* _GOAL OF THE EXERCISE_: Which of the lines below include "through"? Each one should be copied out.

[Recorded data]
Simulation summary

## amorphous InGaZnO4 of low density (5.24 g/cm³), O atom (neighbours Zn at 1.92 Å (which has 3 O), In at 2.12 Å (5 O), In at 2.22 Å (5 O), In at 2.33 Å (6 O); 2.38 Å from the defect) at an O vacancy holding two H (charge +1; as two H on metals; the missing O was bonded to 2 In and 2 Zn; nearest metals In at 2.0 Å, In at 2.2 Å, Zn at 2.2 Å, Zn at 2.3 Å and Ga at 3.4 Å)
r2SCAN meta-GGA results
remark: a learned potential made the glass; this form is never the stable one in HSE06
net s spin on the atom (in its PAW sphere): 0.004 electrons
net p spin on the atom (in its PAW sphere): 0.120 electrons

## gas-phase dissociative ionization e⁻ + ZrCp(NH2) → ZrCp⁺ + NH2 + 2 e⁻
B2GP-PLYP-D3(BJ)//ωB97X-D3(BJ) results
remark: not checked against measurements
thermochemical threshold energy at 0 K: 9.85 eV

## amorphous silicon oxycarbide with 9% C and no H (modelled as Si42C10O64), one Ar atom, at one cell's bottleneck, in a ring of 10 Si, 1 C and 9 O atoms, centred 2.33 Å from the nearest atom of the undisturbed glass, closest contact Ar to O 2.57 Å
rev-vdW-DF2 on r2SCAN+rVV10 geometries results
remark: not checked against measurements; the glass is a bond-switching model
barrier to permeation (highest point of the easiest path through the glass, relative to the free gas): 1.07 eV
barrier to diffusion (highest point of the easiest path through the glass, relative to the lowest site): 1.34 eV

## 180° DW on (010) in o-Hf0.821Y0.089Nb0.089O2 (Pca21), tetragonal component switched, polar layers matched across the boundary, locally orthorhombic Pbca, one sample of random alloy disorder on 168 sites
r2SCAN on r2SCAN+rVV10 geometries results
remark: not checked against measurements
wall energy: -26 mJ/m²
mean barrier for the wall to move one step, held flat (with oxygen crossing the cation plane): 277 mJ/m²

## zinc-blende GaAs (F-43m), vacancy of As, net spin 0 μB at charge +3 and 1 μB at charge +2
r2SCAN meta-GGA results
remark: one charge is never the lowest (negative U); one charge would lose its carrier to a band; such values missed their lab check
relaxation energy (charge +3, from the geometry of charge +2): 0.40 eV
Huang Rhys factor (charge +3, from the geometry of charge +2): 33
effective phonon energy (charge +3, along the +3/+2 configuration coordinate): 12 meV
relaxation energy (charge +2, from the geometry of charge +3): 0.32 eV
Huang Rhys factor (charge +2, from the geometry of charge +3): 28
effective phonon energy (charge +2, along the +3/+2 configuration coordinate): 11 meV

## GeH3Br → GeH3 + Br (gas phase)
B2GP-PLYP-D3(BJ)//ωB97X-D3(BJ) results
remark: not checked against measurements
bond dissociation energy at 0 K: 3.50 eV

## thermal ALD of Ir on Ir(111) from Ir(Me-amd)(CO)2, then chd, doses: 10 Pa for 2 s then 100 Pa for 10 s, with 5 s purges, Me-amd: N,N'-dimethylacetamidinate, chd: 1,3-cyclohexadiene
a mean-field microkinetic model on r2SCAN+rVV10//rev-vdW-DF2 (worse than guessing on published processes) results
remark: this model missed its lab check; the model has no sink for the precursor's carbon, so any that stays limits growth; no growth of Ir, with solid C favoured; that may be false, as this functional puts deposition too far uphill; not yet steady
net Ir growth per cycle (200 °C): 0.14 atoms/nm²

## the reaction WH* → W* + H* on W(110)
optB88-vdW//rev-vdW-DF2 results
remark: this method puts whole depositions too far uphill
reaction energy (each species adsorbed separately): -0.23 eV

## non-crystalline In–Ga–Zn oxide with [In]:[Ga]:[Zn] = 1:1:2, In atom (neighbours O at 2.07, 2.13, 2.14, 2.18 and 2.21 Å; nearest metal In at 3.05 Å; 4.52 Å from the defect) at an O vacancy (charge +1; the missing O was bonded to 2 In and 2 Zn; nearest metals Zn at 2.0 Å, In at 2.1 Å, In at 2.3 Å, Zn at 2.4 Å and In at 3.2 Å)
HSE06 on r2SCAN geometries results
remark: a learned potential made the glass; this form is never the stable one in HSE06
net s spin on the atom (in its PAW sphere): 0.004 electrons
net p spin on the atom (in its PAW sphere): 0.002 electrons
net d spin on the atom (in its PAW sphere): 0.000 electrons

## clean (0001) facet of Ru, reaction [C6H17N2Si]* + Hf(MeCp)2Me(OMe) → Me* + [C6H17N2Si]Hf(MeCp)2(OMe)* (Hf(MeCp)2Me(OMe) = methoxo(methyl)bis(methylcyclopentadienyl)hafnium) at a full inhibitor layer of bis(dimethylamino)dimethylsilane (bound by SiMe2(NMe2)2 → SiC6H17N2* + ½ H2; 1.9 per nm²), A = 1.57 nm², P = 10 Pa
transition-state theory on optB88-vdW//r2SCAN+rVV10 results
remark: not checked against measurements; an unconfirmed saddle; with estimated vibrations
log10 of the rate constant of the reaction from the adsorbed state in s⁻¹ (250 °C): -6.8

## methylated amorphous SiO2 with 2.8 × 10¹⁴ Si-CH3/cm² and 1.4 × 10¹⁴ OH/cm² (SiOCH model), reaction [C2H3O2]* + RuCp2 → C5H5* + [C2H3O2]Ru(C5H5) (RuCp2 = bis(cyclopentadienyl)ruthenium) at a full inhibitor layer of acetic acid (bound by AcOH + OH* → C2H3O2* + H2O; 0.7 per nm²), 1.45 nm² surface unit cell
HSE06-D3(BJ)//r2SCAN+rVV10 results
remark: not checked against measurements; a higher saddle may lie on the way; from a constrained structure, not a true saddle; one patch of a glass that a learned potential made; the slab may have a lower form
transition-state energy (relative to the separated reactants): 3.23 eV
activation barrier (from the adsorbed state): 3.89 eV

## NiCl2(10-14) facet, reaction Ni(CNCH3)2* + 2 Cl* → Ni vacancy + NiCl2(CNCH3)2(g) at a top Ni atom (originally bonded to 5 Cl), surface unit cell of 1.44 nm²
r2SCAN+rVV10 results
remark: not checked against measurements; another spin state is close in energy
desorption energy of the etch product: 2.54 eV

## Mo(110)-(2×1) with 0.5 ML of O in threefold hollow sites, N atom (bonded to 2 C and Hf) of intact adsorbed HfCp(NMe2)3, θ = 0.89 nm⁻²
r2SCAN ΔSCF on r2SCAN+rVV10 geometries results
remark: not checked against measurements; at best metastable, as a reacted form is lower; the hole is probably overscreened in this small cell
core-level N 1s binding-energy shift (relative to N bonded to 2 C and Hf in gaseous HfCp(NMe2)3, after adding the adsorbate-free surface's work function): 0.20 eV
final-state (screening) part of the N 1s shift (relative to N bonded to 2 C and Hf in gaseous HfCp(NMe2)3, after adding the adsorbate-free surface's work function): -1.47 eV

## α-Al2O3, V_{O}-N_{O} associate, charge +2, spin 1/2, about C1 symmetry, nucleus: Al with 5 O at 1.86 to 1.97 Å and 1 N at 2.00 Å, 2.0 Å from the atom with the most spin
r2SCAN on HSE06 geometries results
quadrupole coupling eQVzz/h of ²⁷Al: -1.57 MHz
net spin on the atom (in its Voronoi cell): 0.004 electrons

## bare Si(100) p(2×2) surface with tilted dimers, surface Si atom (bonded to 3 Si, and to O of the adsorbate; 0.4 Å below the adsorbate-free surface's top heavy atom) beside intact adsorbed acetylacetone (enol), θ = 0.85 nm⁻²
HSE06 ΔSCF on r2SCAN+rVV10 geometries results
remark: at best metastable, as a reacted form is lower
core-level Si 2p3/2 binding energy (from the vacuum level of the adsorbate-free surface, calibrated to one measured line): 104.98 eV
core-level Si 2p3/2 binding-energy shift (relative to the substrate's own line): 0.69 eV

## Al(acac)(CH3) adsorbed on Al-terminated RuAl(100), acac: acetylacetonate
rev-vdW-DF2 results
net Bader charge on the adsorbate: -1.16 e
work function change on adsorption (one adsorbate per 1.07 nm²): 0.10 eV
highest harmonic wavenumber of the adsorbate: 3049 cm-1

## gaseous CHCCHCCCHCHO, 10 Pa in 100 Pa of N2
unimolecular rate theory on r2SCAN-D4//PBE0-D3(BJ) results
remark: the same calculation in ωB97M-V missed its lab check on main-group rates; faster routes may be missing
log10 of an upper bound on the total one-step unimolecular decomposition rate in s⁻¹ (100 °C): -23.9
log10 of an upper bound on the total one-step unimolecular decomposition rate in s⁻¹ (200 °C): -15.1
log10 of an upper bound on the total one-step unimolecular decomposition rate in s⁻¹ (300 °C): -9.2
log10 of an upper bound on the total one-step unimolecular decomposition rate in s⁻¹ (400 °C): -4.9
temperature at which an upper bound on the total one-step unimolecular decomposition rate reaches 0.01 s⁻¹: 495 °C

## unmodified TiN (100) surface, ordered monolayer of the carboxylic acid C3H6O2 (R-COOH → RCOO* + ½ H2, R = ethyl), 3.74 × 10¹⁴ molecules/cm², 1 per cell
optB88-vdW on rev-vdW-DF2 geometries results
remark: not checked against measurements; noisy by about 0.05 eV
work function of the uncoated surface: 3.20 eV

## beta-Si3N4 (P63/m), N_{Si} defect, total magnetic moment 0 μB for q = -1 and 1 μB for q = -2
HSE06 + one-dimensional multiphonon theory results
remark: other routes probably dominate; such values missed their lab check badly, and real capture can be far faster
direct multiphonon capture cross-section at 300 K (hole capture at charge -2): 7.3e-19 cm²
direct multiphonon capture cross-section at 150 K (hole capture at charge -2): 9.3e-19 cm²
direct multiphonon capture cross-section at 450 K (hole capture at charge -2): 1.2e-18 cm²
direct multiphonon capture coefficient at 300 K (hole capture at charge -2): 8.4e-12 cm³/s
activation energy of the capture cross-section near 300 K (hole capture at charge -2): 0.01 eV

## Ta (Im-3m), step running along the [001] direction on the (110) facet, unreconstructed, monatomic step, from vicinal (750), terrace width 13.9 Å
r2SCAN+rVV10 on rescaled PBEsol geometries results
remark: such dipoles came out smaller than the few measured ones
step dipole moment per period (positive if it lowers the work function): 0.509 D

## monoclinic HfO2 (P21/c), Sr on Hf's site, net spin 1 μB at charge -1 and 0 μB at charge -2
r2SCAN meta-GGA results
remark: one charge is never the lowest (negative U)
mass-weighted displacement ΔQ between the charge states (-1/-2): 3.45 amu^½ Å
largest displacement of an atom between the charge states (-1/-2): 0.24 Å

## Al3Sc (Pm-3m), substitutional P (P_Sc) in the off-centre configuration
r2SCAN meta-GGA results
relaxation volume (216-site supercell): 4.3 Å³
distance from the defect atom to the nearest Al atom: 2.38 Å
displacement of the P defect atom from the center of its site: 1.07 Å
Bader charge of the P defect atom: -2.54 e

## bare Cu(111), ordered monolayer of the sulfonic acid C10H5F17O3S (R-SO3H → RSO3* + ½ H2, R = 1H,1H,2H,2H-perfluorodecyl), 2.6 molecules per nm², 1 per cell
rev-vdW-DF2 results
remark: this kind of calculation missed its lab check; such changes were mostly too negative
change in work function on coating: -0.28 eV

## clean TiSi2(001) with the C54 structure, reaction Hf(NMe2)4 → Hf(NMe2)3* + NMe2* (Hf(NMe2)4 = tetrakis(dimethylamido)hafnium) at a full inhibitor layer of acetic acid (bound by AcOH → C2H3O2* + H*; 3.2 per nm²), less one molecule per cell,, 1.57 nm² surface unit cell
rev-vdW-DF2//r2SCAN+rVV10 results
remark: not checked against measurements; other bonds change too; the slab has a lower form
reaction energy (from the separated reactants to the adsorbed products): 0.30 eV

* _WRITTEN ANSWER_:
barrier to permeation (highest point of the easiest path through the glass, relative to the free gas): 1.07 eV
barrier to diffusion (highest point of the easiest path through the glass, relative to the lowest site): 1.34 eV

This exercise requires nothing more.